**PROBLEM STATEMENT**
Copy the lines below exactly, starting at the line that contains "Li2Ti3VN6, C2/m, -, DFT" and stopping after the last line, and include no other lines.

**DATA**
First-principles data

When Ga5CuSe4 in I-4, No. 82 is calculated with r²SCAN+rVV10, the shear modulus is 17 GPa and the Young's modulus is 45 GPa. We ran DFT-r2SCAN on IrCa6 in R-3, No. 148 and found that its shear modulus is 9 GPa and its Young's modulus is 24 GPa. We ran DFT-r2SCAN on Sn3Ti6C4 in P-6m2, No. 187 and found that its shear modulus is 102 GPa and its Young's modulus is 249 GPa. When HfNTe in P2/c, No. 13 is calculated with DFT-r2SCAN, the shear modulus is 19 GPa and the Young's modulus is 47 GPa.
Calculations on CsRbPb₂STe₂ (Cm, no. 8) with LDA yield a m_h* (harmonic average over directions) of 1.075 m_0.
With LDA, we obtain for AgAlSiTe₃Se (P1, no. 1) (remark: doubtful) a m_h* (harmonic average over directions) of 0.322 m_0.
Calculations on SrCdAsI (R3̄m, no. 166) with r2SCAN+D3(BJ) yield a m_h* (harmonic average over directions) of 0.339 m_0.
Calculations on Zn2AsN3 (Cmc21) with r²SCAN yield a m_h* (harmonic average over directions) of 0.930 m_0.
We ran DFT-r2SCAN on the (20-1) surface of Sc2InS4 [C2/m] and found that its ionization potential is 5.6 eV.
We ran DFT-r2SCAN on the (010) surface of TbRe4Ge2 [Cmmm] and found that its work function is 3.2 eV.
When a Cs$_2$WOF$_6$(010) slab [Cc] is calculated with DFT-r2SCAN, the surface energy is 0.3 J/m2.
We ran DFT-HSE06 on BeGa$_2$O$_4$ (beryllium gallium oxide) [P2$_1$/m] and found that its calculated least direct gap is 4.84 eV.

DFT-PBEsol gives a neutral Co-on-Fe antisite defect (Co_{Fe}) in MnFe₂Co₂Ni₇ (P4̄m2, No. 115) (48-atom cell, μ_i = μ_i(pure element)) a formation energy of 0.33 eV.
rev-vdW-DF2 gives a neutral vacant Mo site (Vac_{Mo}) in TiMoS₃Se (R3m, No. 160) (24-atom cell, μ_i = μ_i(pure element)) a formation energy of 5.39 eV.
DFT-r2SCAN predicts that a neutral vacant Hf site (Vac_{Hf}) (next to 2 Ga, 2 Hf and 10 Zn) in Hf₂Zn₃Ga (Pmm2, No. 25) (36-atom cell, μ_i = μ_i(pure element)) has a formation energy of 2.65 eV.
DFT-HSE06 predicts that Au₂GeSb (100) (Pmmn, No. 59) (film thickness 12.5 Å) has a calculated band gap of 0.00 eV.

InP (#216), undissociated 60° dislocation, Burgers vector 1/2⟨110⟩, line along ⟨110⟩, glide plane (111), core structure: glide set, with a 5/7 ring and a single period, dipole array with cores 20 Å apart | HSE06 on r2SCAN geometries (remark: this method missed its lab check) | highest filled level above the bulk valence band (over both cores, with a bulk gap of 1.36 eV) 0.24 eV | lowest empty level above the bulk valence band (over both cores, with a bulk gap of 1.36 eV) 1.20 eV
CdTe (F-43m), Frank partial of vacancy type, Burgers vector 1/3⟨111⟩, line along ⟨110⟩, fault plane (111), lowest core structure found, dipole array with cores 22 Å apart | dielectric-dependent r2SCAN hybrid on r2SCAN geometries (remark: the same calculation in HSE06 missed its lab check) | highest filled level above the bulk valence band (over both cores, with a bulk gap of 1.82 eV) 0.86 eV | lowest empty level above the bulk valence band (over both cores, with a bulk gap of 1.82 eV) 1.79 eV
Ge (#227), vacancy-type Frank partial dislocation, partial with b = 1/3⟨111⟩ bounding a (111) stacking fault, ξ ∥ ⟨110⟩, lowest-energy core of those found, dipole supercell with cores 16 Å apart | dielectric-dependent r2SCAN hybrid on r2SCAN geometries (remark: the same calculation in HSE06 missed its lab check; the cell has little or no gap, so it may not be converged; an electronic state is unsure) | highest filled level above the bulk valence band (with a bulk gap of 0.59 eV) -0.01 eV | lowest empty level above the bulk valence band (with a bulk gap of 0.59 eV) 0.10 eV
DFT results

crystal, space group, case, theory, result
indium bismuthide, F-43m, -, r2SCAN+rVV10, bulk modulus 38 GPa
CaZn2CoTe4, Pnma, -, DFT (r2SCAN), volume 30.0 Å^3/atom
AlBN2, P2_1, -, DFT (r2SCAN), volume 9.3 Å^3/atom
Ca3SnO4, Amm2, -, DFT (r2SCAN), net magnetic moment μ 0.00 Bohr magnetons per atom
MgFeO2, Fddd, -, r2SCAN+U, formation energy -2.23 eV atom⁻¹
Sr2Cu2IrO5, Cmce, -, DFT (r2SCAN), formation energy -1.65 eV atom⁻¹
RbLu(NO3)4, P-42_1c, (001) surface, DFT (r2SCAN), surface energy per unit area 0.09 J/m²
MnOsB2, P-6m2, -, DFT (r2SCAN), net magnetic moment μ 0.00 Bohr magnetons per atom
PrZn3, Pnma, -, DFT (r2SCAN), volume 19.6 Å^3/atom
Rh2Sn6Ge, C2/m, -, DFT (r2SCAN), density 8.24 g/cc; E_compound − E_competing phases 73 meV atom⁻¹; atomisation energy per atom 4.01 eV atom⁻¹; D(EF) 0.27 per eV per atom
WGa9, Cm, -, DFT (r2SCAN), density 6.93 g/cc; E_compound − E_competing phases 73 meV atom⁻¹; atomisation energy per atom 3.32 eV atom⁻¹; D(EF) 0.17 per eV per atom
Li2Ti3VN6, C2/m, -, DFT (r2SCAN), formation energy -1.46 eV atom⁻¹
FeMo2O4, I41/amd, -, hybrid DFT (HSE06), HSE06 mean altermagnetic band splitting 0.059 eV
V4Mn2C5, C2/m, "double counting: fixed, bands: pbesol, kelvin: 600", "PBEsol+DMFT at 600 K with a fixed double counting, paramagnetic", calculated paramagnetic-phase band gap from dynamical mean-field theory 0.0 eV; maximum persistent local magnetic moment along one axis in the paramagnetic state (DMFT) 1.61 μB; largest unscreened (instantaneous) local moment along one axis within DMFT 2.42 μB
BeNi4Al6SiO16, I-42d, "plane: (0 0 1), along: 1 0 0", DFT (r2SCAN), τ_ideal on (001) along [100] 28.2 GPa; shear strain at peak stress 28 %
ScCuSn, F-43m, -, DFT (r2SCAN), bulk modulus 94 GPa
crystal	space group	case	method	remark	surface energy per unit area [J/m²]
Ti$_{2}$Si	P6$_{3}$/mmc	(10$\bar{1}$0) face, film thickness 15.2 Å	HSE	doubtful: it includes the strain energy of another functional's geometry	2.58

orthorhombic Ti$_2$ZrGeO$_8$ in Cmm2 by optB88-vdW => calculated maximum gap around the Fermi energy 1.635 eV, calculated E$_{gap}$ (HOMO-LUMO) 1.635 eV
monoclinic Sn$_2$RhCa in P2$_1$/m by N12 => DOS within ~0.4 eV of E$_F$ 0.420 states/eV per atom
monoclinic Zn$_6$Pt$_5$Rh in P2/m, $\mathrm{V_{Pt}}$[0] center (next to 4 Pt and 8 Zn), 24-atom cell, chemical potentials of the pure elements by DFT-LDA (remark: doubtful: it includes the strain energy of another functional's geometry) => defect formation enthalpy ΔH$_f$ 1.66 eV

**TASK RESULT**
Li2Ti3VN6, C2/m, -, DFT (r2SCAN), formation energy -1.46 eV atom⁻¹
FeMo2O4, I41/amd, -, hybrid DFT (HSE06), HSE06 mean altermagnetic band splitting 0.059 eV
V4Mn2C5, C2/m, "double counting: fixed, bands: pbesol, kelvin: 600", "PBEsol+DMFT at 600 K with a fixed double counting, paramagnetic", calculated paramagnetic-phase band gap from dynamical mean-field theory 0.0 eV; maximum persistent local magnetic moment along one axis in the paramagnetic state (DMFT) 1.61 μB; largest unscreened (instantaneous) local moment along one axis within DMFT 2.42 μB
BeNi4Al6SiO16, I-42d, "plane: (0 0 1), along: 1 0 0", DFT (r2SCAN), τ_ideal on (001) along [100] 28.2 GPa; shear strain at peak stress 28 %
ScCuSn, F-43m, -, DFT (r2SCAN), bulk modulus 94 GPa
crystal	space group	case	method	remark	surface energy per unit area [J/m²]
Ti$_{2}$Si	P6$_{3}$/mmc	(10$\bar{1}$0) face, film thickness 15.2 Å	HSE	doubtful: it includes the strain energy of another functional's geometry	2.58

orthorhombic Ti$_2$ZrGeO$_8$ in Cmm2 by optB88-vdW => calculated maximum gap around the Fermi energy 1.635 eV, calculated E$_{gap}$ (HOMO-LUMO) 1.635 eV
monoclinic Sn$_2$RhCa in P2$_1$/m by N12 => DOS within ~0.4 eV of E$_F$ 0.420 states/eV per atom
monoclinic Zn$_6$Pt$_5$Rh in P2/m, $\mathrm{V_{Pt}}$[0] center (next to 4 Pt and 8 Zn), 24-atom cell, chemical potentials of the pure elements by DFT-LDA (remark: doubtful: it includes the strain energy of another functional's geometry) => defect formation enthalpy ΔH$_f$ 1.66 eV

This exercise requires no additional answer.